» Your instructions
Each line of the data below from the one holding "[DFT-r2SCAN] FeNi₂Ga [P4/mmm]: electronic" to the one holding "[TPSS] ruthenium monophosphide", inclusive, is to be reproduced exactly; no other line belongs in the answer.

» Extracted material
>>>

Computed values

According to PBEsol, rhombohedral As1 Ga3 In1 Sb3 (R3m, no. 160) (-1% [11-20] uniaxial strain) has a V/N of 28.3 Å^3/atom.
First-principles data

[HSEsol] tantalum monosulfide [P6₃/mmc]: electronic DOS in a window of about ±0.2 eV centered on the Fermi energy = 0.448 states/eV per atom, mean Fermi speed = 8.276 10⁵ m/s
[r2SCAN+D3(BJ)] Ti₂VSSe₅ [P3m1]: electronic DOS in a window of about ±0.2 eV centered on the Fermi energy = 0.343 states/eV per atom, spin polarization P close to the Fermi level = 52.78 %, largest on-site spin moment = 1.368 μ_B
[DFT (LDA)] ZrNb₂Ti₃Ge₂Si [Amm2], under biaxial strain of -1.2% in the (010) plane: electronic DOS in a window of about ±0.2 eV centered on the Fermi energy = 0.377 states/eV per atom
[DFT-HSE06] Ag₂CuIn₂ [I4mm]: electronic DOS in a window of about ±0.2 eV centered on the Fermi energy = 0.253 states/eV per atom
[DFT-r2SCAN] FeNi₂Ga [P4/mmm]: electronic DOS in a window of about ±0.2 eV centered on the Fermi energy = 0.491 states/eV per atom, mean Fermi speed = 4.030 10⁵ m/s, spin polarization P close to the Fermi level = -27.57 %, largest on-site spin moment = 2.983 μ_B
[MVS] 1T-niobium disulfide [P3̄m1], uniaxial strain ε = +2% along [112̄0]: electronic DOS in a window of about ±0.2 eV centered on the Fermi energy = 0.622 states/eV per atom, mean Fermi speed = 4.421 10⁵ m/s
[rev-vdW-DF2] Hf₃S₃Se₂Te [P3m1]: electronic DOS in a window of about ±0.2 eV centered on the Fermi energy = 0.207 states/eV per atom
[DFT-r2SCAN] tetrataenite (NiFe): electronic DOS in a window of about ±0.2 eV centered on the Fermi energy = 0.605 states/eV per atom, mean Fermi speed = 5.308 10⁵ m/s, spin polarization P close to the Fermi level = -56.00 %, largest on-site spin moment = 2.953 μ_B; vs measured: Fe0.5Ni0.5 (alloy, Fm-3m): ordered moment 2.6 μB (for Fe, neutron diffraction and magnetometry)
[DFT-r2SCAN] LaAuZn₂Si [Imm2], uniaxial strain ε = +1.2% along [100]: electronic DOS in a window of about ±0.2 eV centered on the Fermi energy = 0.338 states/eV per atom, strain energy per atom = 0.851 meV atom⁻¹, σ_uniaxial (tensile > 0) = 1.333 GPa
[TPSS] ruthenium monophosphide [Pnma], P = 4 GPa: electronic DOS in a window of about ±0.2 eV centered on the Fermi energy = 0.535 states/eV per atom
[DFT-HSE06] RhCo₅ [P6̄2m] (remark: doubtful: it relaxed to a cell whose proportions differ from the given one's by over 8%): electronic DOS in a window of about ±0.2 eV centered on the Fermi energy = 0.439 states/eV per atom, spin polarization P close to the Fermi level = -46.88 %, largest on-site spin moment = 2.117 μ_B
[DFT-r2SCAN] Ta₃Pd₂ [I4/mmm], under biaxial strain of -1.5% in the (100) plane: electronic DOS in a window of about ±0.2 eV centered on the Fermi energy = 0.664 states/eV per atom, strain energy per atom = 3.907 meV atom⁻¹, half-trace of the in-plane stress tensor (compression negative) = -2.511 GPa
[SCAN] Mo3Ru2Cu3 [R32]: electronic DOS in a window of about ±0.2 eV centered on the Fermi energy = 0.583 states/eV per atom
[DFT (LDA)] SnPb₆Si [Amm2]: electronic DOS in a window of about ±0.2 eV centered on the Fermi energy = 0.505 states/eV per atom
[sX-LDA] NiAs-type IrSn [P63/mmc], at 12 GPa: electronic DOS in a window of about ±0.2 eV centered on the Fermi energy = 0.277 states/eV per atom, mean Fermi speed = 10.24 10⁵ m/s
[r2SCAN-L] ScPt5In2 [I4/mmm], -1.5% biaxial strain in the (001) plane: electronic DOS in a window of about ±0.2 eV centered on the Fermi energy = 0.293 states/eV per atom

<<<

» Written reply
[DFT-r2SCAN] FeNi₂Ga [P4/mmm]: electronic DOS in a window of about ±0.2 eV centered on the Fermi energy = 0.491 states/eV per atom, mean Fermi speed = 4.030 10⁵ m/s, spin polarization P close to the Fermi level = -27.57 %, largest on-site spin moment = 2.983 μ_B
[MVS] 1T-niobium disulfide [P3̄m1], uniaxial strain ε = +2% along [112̄0]: electronic DOS in a window of about ±0.2 eV centered on the Fermi energy = 0.622 states/eV per atom, mean Fermi speed = 4.421 10⁵ m/s
[rev-vdW-DF2] Hf₃S₃Se₂Te [P3m1]: electronic DOS in a window of about ±0.2 eV centered on the Fermi energy = 0.207 states/eV per atom
[DFT-r2SCAN] tetrataenite (NiFe): electronic DOS in a window of about ±0.2 eV centered on the Fermi energy = 0.605 states/eV per atom, mean Fermi speed = 5.308 10⁵ m/s, spin polarization P close to the Fermi level = -56.00 %, largest on-site spin moment = 2.953 μ_B; vs measured: Fe0.5Ni0.5 (alloy, Fm-3m): ordered moment 2.6 μB (for Fe, neutron diffraction and magnetometry)
[DFT-r2SCAN] LaAuZn₂Si [Imm2], uniaxial strain ε = +1.2% along [100]: electronic DOS in a window of about ±0.2 eV centered on the Fermi energy = 0.338 states/eV per atom, strain energy per atom = 0.851 meV atom⁻¹, σ_uniaxial (tensile > 0) = 1.333 GPa
[TPSS] ruthenium monophosphide [Pnma], P = 4 GPa: electronic DOS in a window of about ±0.2 eV centered on the Fermi energy = 0.535 states/eV per atom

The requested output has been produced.